WHAT IS BEING ASKED
Select every line below containing the word "work".

### EXERCISE INPUTS

DFT results

r2SCAN run on TaNb7(100) surface (space group I4/mmm), 9.2 Å film finished: density of states within about 0.2 eV of the Fermi level = 1.301 states/eV per atom
GAM run on Nb5Cu(110) surface (space group P4/mmm), 7.0 Å film finished: density of states within about 0.2 eV of the Fermi level = 1.277 states/eV per atom
optB86b-vdW run on Ag2FeCuAs2O8 (space group P-4) (remark: doubtful: it includes the strain energy of another functional's geometry) finished: energy of mixing from AgCuAsO4 and AgFeAsO4 in the I-4 structure = -5.685 meV/atom
SevenNet-0 (machine-learned potential) run on IrNi (space group I41/amd) finished: elastic constant C44 = 91.62 GPa, Poisson's ratio (Hill average) = 0.412, longitudinal speed of sound in a polycrystal = 4.612 km/s, transverse speed of sound in a polycrystal = 1.782 km/s, elastic Debye temperature = 257.9 K
r2SCAN run on Sc3RhCu2, (10-10)-oriented slab, about 8 Å thick ({211} on the underlying cubic axes), with Ni for the outermost Cu finished: work function = 3.31 eV
HSE06 run on Cu3Sc2InO6 (space group C2/m) finished: bulk modulus = 143 GPa
PBEsol run on FeCo2Al8(001) surface (space group Immm), 5.3 Å film (remark: not the ground state) finished: work function = 4.54 eV
AM05 run on MgZnAgF5 (space group Cmc21) (remark: doubtful: it includes the strain energy of another functional's geometry) finished: energy of mixing from Mg2AgF5 and Zn2AgF5 in the Cmcm structure = 0.106 meV/atom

######

RESPONSE TO THIS TASK
r2SCAN run on Sc3RhCu2, (10-10)-oriented slab, about 8 Å thick ({211} on the underlying cubic axes), with Ni for the outermost Cu finished: work function = 3.31 eV
PBEsol run on FeCo2Al8(001) surface (space group Immm), 5.3 Å film (remark: not the ground state) finished: work function = 4.54 eV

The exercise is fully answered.